## ASSIGNMENT
When the line containing "Se0.9In0.1 [P3221]: 0.0075 160 10.9 260" appears in the entries below, begin printing there and stop after the line containing "Values estimated by a neural network (not"; print each of those lines exactly and no other line.

BEGIN PROVIDED DATA

GaAs₁₋ₓSbₓ (x = 0.8125)/InₓAl₁₋ₓAs (x = 0.3125) heterojunction (substrate: InAs(001)) | ML-HSE06 with spin–orbit coupling (remark: this method failed a lab check) | valence-band edge of GaAs₀.₁₈₇₅Sb₀.₈₁₂₅ above that of In₀.₃₁₂₅Al₀.₆₈₇₅As: 0.68 eV
non-crystalline Al₂O₃-In₂O₃-SnO₂ (27.5 mol% Al₂O₃ and 25.2 mol% In₂O₃, balance SnO₂) | ML-r²SCAN (remark: a learned potential made the glass) | static relative permittivity: 13.1
Zr2BiN (P63/mmc) | ML-r²SCAN | B0: 137 GPa
MnSb₂O₆ (P3̄1m) | ML-r2SCAN+U and HSE06 | static εr: 10.4
non-crystalline Ga₉S₇₅Sn₁₆ | ML-r2SCAN+rVV10 (remark: a learned potential made the glass) | formation energy: -0.22 eV atom⁻¹
MgCu3Te4 (I-42m) | ML-HSE | predicted band gap: 0.00 eV
ZrUSi₃O₁₁ (P6̄2m) | ML-r²SCAN | electron effective mass: 40 mₑ
a-SiO₂/a-HfO₂ interface with La–Zr oxide interlayer (cation ratio 75:25) | ML-r²SCAN (remark: a learned potential made the glass; this method failed a lab check; the HfO2 is largely crystalline) | ΔVth: -0.522 V
interface between tungsten(110) and molybdenum dioxide (010) | ML-r2SCAN+rVV10 (remark: this method failed a lab check) | ideal work of separation (W_sep): 3.19 J/m^2
hexagonal InGaO₃(0001) with a trigonal zirconium disulfide (0001) overlayer | ML-r2SCAN+rVV10 with HSE06 band edges | valence-band edge of ZrS₂ above that of InGaO₃: 1.15 eV
a-HfO₂/Ru₃Y interface | ML-r²SCAN (remark: a learned potential made the glass) | unrelaxed work of separation: 3.13 J/m^2
Cd(O2)Cl2 (C2/m) | ML-HSE | predicted band gap: 4.62 eV
YTi3S6 (C2/m), (001) surface | ML-r²SCAN | workfunction: 2.28 eV
SbSBr (Pmmn) | ML-r2SCAN+rVV10 | electron effective mass: 0.261 mₑ
Sm4N2Te2Se (P-4m2) | ML-r²SCAN (remark: 4f levels left out) | predicted band gap: 1.03 eV
Lu₇Bi₈NiO₃₂(112) slab (I4) | ML-r²SCAN | surface energy σ: 1.08 J/m^2
CaIr₃B₄ (P6₃/m), pair of B_Ir and Ir_B antisite defects, charge: 0 | ML-r²SCAN | energy required to interchange two atoms on nearby lattice sites: 2.69 eV
amorphous In25Ge53S22 | ML-r2SCAN+rVV10 (remark: a learned potential made the glass) | modulus of elasticity in tension: 62 GPa
TaNbV2O6 (R3) | ML-r2SCAN+U | modulus of rigidity (G): 69 GPa
C26H30N4S4 (P-1) | ML-r2SCAN+rVV10 | ΔEf: -0.02 eV atom⁻¹
solid solution of rhodium in copper at a temperature of 500 K | ML-r²SCAN | segregation free energy at grain boundaries (ΔF_seg): -0.13 eV
Li₃CeP₂ (P3̄m1) | ML-GGA-PBEsol | modulus of rigidity (G): 46.7 GPa
SrGe on AlN(10-10) | ML-r2SCAN with HSE06 band edges (remark: this method failed a lab check) | electron injection barrier: 2.22 eV
amorphous Si67Al19La14 oxynitride with 52% N | ML-r2SCAN+rVV10 (remark: a learned potential made the glass) | modulus of elasticity in tension: 147 GPa
MgPdNb₂O₇ (P2₁/c) | ML-r2SCAN+U | electron effective mass: 4.6 mₑ
PbSi₃O₈ (Immm) | ML-HSE | predicted band gap: 2.78 eV
Rh, Cr at infinite dilution | ML-r²SCAN | heat of solution with respect to the pure elemental solute: -0.57 eV
Y3Nb4Mo5W4 (I4/mmm), (001) surface | ML-r²SCAN | workfunction: 2.86 eV
CaZnGa (P6̄m2) | ML-GGA-PBEsol | bulk resistivity at room temperature: 19.2 uOhm cm
tungsten(110) contact to single-layer zirconium triselenide | ML-r2SCAN+rVV10 with HSE06 band edges (remark: this method failed a lab check) | electron injection barrier: 0.09 eV
Mg2RhSnSbO8 (C2), (21-1) surface | ML-r²SCAN | IP: 5.51 eV
YCu₄Na(331) slab (F4̄3m) | ML-r²SCAN | surface energy σ: 1.21 J/m^2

Values estimated by a neural network for known or invented materials:

Pb3Ba3Br4Cl2F6 (P-1) / ML-HSE06 / optical permittivity ε_opt 3.46
Li3TlCl6 (R3), (0001) surface, from the bulk band edges / ML-HSE06 / ionization potential 8.98 eV
ML BiOI contacted by In(001) / ML-r²SCAN+rVV10 / energy per unit area to separate the interface into unrelaxed slabs 0.30 J m⁻²
Fm-3m KCl(110) on P42/mnm MgSb2O6(100) / ML-r²SCAN+rVV10 with HSE06 band edges / valence band offset (KCl relative to MgSb2O6) -0.03 eV
ZnNi3Mg4 (I4/mmm) / ML-r2SCAN / free-carrier plasma frequency 5.80 eV
monolayer TiS3 on Fe(110) / ML-r²SCAN+rVV10 with HSE06 band edges (remark: this method failed a lab check) / ΦBn 0.06 eV
AlAs0.1875Sb0.8125/In0.1875Ga0.8125As0.125Sb0.875 on InP(001) / ML-HSE06 with spin–orbit coupling (remark: this method failed a lab check) / conduction band offset (In0.1875Ga0.8125As0.125Sb0.875 relative to AlAs0.1875Sb0.8125) -0.19 eV
a-Hf24Ge27Te49 / ML-r²SCAN with HSE06's shift (remark: a learned potential made the glass; this method failed a lab check) / predicted Tauc gap 1.14 eV
MgCdSe2O6 (P21/c) / ML-r2SCAN / hole effective mass 4.0 mₑ
Ni2CuGe3O9 (R3m) / ML-r²SCAN+U+rVV10 / average electron effective mass 4.8 mₑ
Ni12Ga3Cr (P4/mmm) / ML-r2SCAN / formation energy from the elements -0.19 eV/atom
ZnRhNiHf (I-4m2) / ML-r2SCAN / predicted VBM–CBM gap 0.00 eV
Bi4Ru2YLa (Immm) / ML-r2SCAN / free-carrier plasma frequency 3.02 eV
Pt3Pd12IrSb16 (P-3m1) / ML-r2SCAN / shear modulus of elasticity 31.9 GPa
WTa2C (P63/mmc) / ML-PBEsol with spin–orbit coupling / ρ(300 K) 20.4 micro-ohm cm
AuRuIrZnMn12(301) surface (P4/mmm) / ML-r2SCAN / specific surface energy 1.78 J m⁻²
a-HfO2 covered by crystalline NbRe, interfacial oxygen 7 nm⁻² / ML-r2SCAN (remark: a learned potential made the glass; this method failed a lab check) / effective work function 4.32 eV
CuFe4Y (F-43m) / ML-r2SCAN / free-carrier plasma frequency 3.45 eV
a-(TiO2)0.802(Ga2O3)0.198 / ML-r²SCAN+rVV10 (remark: a learned potential made the glass) / dens. 4.26 g/cm3
InTlK2Br6 (Fm-3m) / ML-r²SCAN+rVV10 / average electron effective mass 0.41 mₑ
Mg(0001) coating on CeO2(111) (fluorite structure) / ML-r²SCAN+rVV10 (remark: this method failed a lab check) / interfacial work of separation 1.69 J m⁻²
Pd3Cu(0001) surface (P63/mmc) / ML-r2SCAN / specific surface energy 1.47 J m⁻²
YZrTaN4 (Pnma) / ML-r2SCAN / static εr 45.2
a-Ge10Se90 (at.%) / ML-r²SCAN+D3 (remark: a learned potential made the glass) / formation energy E_f 0.01 eV/atom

A fitted model's guesses for materials that may not exist (not first-principles results).

| Compound | Space group | Method | Young modulus [GPa] |
|---|---|---|---|
| CaCeP2 | R-3m | ML-r2SCAN meta-GGA | 104 |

Rh₃Te₂ deposited on Ge (001) by ML-r2SCAN with HSE06 band edges (remark: this method failed a lab check) → hole injection barrier -0.01 eV
Ag₄SbO₄ (#87) by ML-r2SCAN → g(EF) 0.145 per eV per atom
# ML estimates for real and hypothetical materials (not simulated directly)

1. NpS$_2$ (space group Fm$\bar{3}$m, cubic): ML-r2SCAN shifted to the HSE06 gap lowest photon energy with direct absorption coefficient α$_{dir}$ ≥ 10 μm⁻¹ 2.19 eV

Estimates, from a fitted model

# ML-estimated thermal conductivity [W/(cm K)]; ML-estimated Debye temperature θ_D [K]; ML-estimated shear modulus [GPa]; ML-estimated highest phonon frequency [cm⁻¹]
CsPrSe2: 0.0155 200 20.6 170
Er2Ce3Hg4: 0.109 150 21.9 120
Cu3NbS3.93Se0.07 [P-43m]: 0.0385 290 25.5 430
CaZnSiO4: 0.0260 470 38.4 970
Zr0.5CoTi0.5Sb: 0.117 400 78 270
Cu3NbS3.95Se0.05 [P-43m]: 0.0390 290 25.4 430
Li3TmBi2: 0.0215 230 29.8 300
Sm2C4O11: 0.0227 390 30.3 1700
HfSbRh: 0.096 300 69 200
KTl5Te3: 0.00423 100 9.7 130
Hf2Al0.99In0.01: 0.148 270 57 340
KHgBi: 0.0108 120 10.5 130
Sn5S2Se6: 0.0110 190 16.7 270
HfAl1.6Cu0.4: 0.201 380 83 430
InP0.15Sb0.85: 0.0416 210 23.3 290
RbNbS3: 0.0084 220 14.8 440
Mg3Cd2S5: 0.0353 280 18.7 370
Fe2.73Ge0.27O4: 0.056 540 62 700
LiY0.2La0.8F4: 0.0341 380 32.4 470
La3NbS7: 0.0079 290 32.8 410
HoAlSbAs: 0.0355 260 30.4 330
AgLaTe2: 0.0090 190 21.2 140
Se0.9In0.1 [P3221]: 0.0075 160 10.9 260
BiCN2F: 0.0200 280 35.8 1700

Values estimated by a neural network (not simulated directly):

When Fr7K3Cr3F20 in P1 is calculated with ML-r2SCAN, quasi-harmonic to first order, the direction-averaged linear expansion coefficient αL(300 K) computed with the r2SCAN functional is 29 ppm/°C. We ran ML-r2SCAN+rVV10 on non-crystalline (SiO2)0.925(P2O5)0.054(B2O3)0.022 (remark: a learned potential made the glass) and found that its ΔEf is -2.9 eV atom⁻¹. When AlGaN2 (100) [wurtzite (11-20)] on top of NaScO2 (0001) is calculated with ML-r2SCAN+rVV10 with HSE06 band edges, the valence band offset ΔEv (positive if lower in NaScO2) is -1.5 eV. When the (311) surface of Mn3Ga in P4/mmm is calculated with ML-r2SCAN meta-GGA, the surface energy γ is 1.6 J/m2. When Nb1 Ta2 Zn1 in Imma, #74 is calculated with ML-r2SCAN meta-GGA, the estimated VBM–CBM gap is 0.0 eV. We ran ML-r2SCAN meta-GGA on the (01-12) surface of Ca3HfP2F4 in P-3m1 and found that its surface energy γ is 0.6 J/m2. We ran ML-r2SCAN+rVV10 on a film of CoGa3 (001) on SrTiO3 (100) (remark: this method failed a lab check) and found that its work per unit area to separate the interface into two free surfaces is 1.6 J/m2. We ran ML-r2SCAN meta-GGA on non-crystalline Nb68Ni17B13H2 (2.424 g/cm3) (remark: a learned potential made the glass) and found that its static k value is 18. When non-crystalline (SiO2)0.734(La2O3)0.266 is calculated with ML-r2SCAN meta-GGA (remark: a learned potential made the glass), the formation energy E_f is -3.3 eV atom⁻¹. When nickel at the aluminum position in ordered In0.75Al0.25P in P-43m, #215 is calculated with ML-DD-RSH-CAM (remark: further charges may be stable), the (-/0) defect level above the top of the valence band is 0.6 eV. When As3 Cs1 O12 Zr2 in P2_13, #198 is calculated with ML-r2SCAN meta-GGA, the electron effective mass m* is 2.7 m0. When amorphous As65Sc26Mg9 oxynitride with 15% N is calculated with ML-HSE06 hybrid DFT (remark: a learned potential made the glass), the estimated band gap including tail states is 3.9 eV. When an isolated La solute atom in Ge in I4_1/amd, #141 is calculated with ML-r2SCAN meta-GGA, the impurity solution energy relative to its pure element is -0.2 eV. When the (1 1 -1) facet of Ba2 H6 Ru1 in C2/c, #15 is calculated with ML-RPBE, the *CO adsorption energy ΔE from RPBE is -0.9 eV. When V5Si3 on GaN(10-10) is calculated with ML-r2SCAN meta-GGA, the specific interfacial energy is 2.2 J/m2. We ran ML-r2SCAN+rVV10 on a film of Pd (110) on SiGe (110), coincidence cell 2 (remark: this method failed a lab check) and found that its work per unit area to separate the interface into two free surfaces is 4.1 J/m2.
Estimates from a network trained on simulations for real and hypothetical materials (not calculations)

At the ML-r2SCAN+U level, KBaFeO3 [Cmce] shows a maximum phonon wavenumber of 771 cm⁻¹.

At the ML-r2SCAN+rVV10 level, K3Ce3HfS8 [P-1] shows a maximum phonon wavenumber of 315 cm⁻¹.

At the ML-r2SCAN+rVV10 level, CaBi2Se4 [C2/m] shows a maximum phonon wavenumber of 238 cm⁻¹.

According to ML-r2SCAN meta-GGA, BaPbBi4Nb4O18 [Amm2] has a maximum phonon wavenumber of 884 cm⁻¹.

END PROVIDED DATA

## RESPONSE TO THIS TASK
Se0.9In0.1 [P3221]: 0.0075 160 10.9 260
BiCN2F: 0.0200 280 35.8 1700

Values estimated by a neural network (not simulated directly):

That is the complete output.